- PROBLEM REQUIREMENTS:
Please copy out each entry, word for word.

- SUPPLIED DATA:
Q: What does ML-r²SCAN give for Mn1 Ni1 Pt1 Ta1 in Pmmm?
A: The formation enthalpy is -0.43 eV per atom.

According to ML-r²SCAN, CoBe2 [I4/mmm] has a bulk modulus of 169 GPa.

According to ML-r²SCAN, Ti3AlTl12WO17 [Cc] (absolute temperature 300 K) has an isotopically pure lattice thermal conductivity of 0.6 W/(m K).

At the ML-r²SCAN level, BaYbPbO4 [R3m] (temperature: 300) shows a mean lattice thermal conductivity with one isotope of each element at 300 K by the Boltzmann equation in r2SCAN of 2.2 W/(m K).

At the ML model of a dielectric-dependent hybrid + SOC level, the KTa0.25Nb0.75O3–Sr0.5Pb0.5Zr0.25Sn0.75O3 heterointerface, pseudomorphic on Ba0.5Pb0.5Zr0.5Ti0.5O3(001) (remark: this method failed a lab check) shows a hole barrier from the first layer into the second of -0.3 eV.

- TASK RESPONSE:
Q: What does ML-r²SCAN give for Mn1 Ni1 Pt1 Ta1 in Pmmm?
A: The formation enthalpy is -0.43 eV per atom.

According to ML-r²SCAN, CoBe2 [I4/mmm] has a bulk modulus of 169 GPa.

According to ML-r²SCAN, Ti3AlTl12WO17 [Cc] (absolute temperature 300 K) has an isotopically pure lattice thermal conductivity of 0.6 W/(m K).

At the ML-r²SCAN level, BaYbPbO4 [R3m] (temperature: 300) shows a mean lattice thermal conductivity with one isotope of each element at 300 K by the Boltzmann equation in r2SCAN of 2.2 W/(m K).

At the ML model of a dielectric-dependent hybrid + SOC level, the KTa0.25Nb0.75O3–Sr0.5Pb0.5Zr0.25Sn0.75O3 heterointerface, pseudomorphic on Ba0.5Pb0.5Zr0.5Ti0.5O3(001) (remark: this method failed a lab check) shows a hole barrier from the first layer into the second of -0.3 eV.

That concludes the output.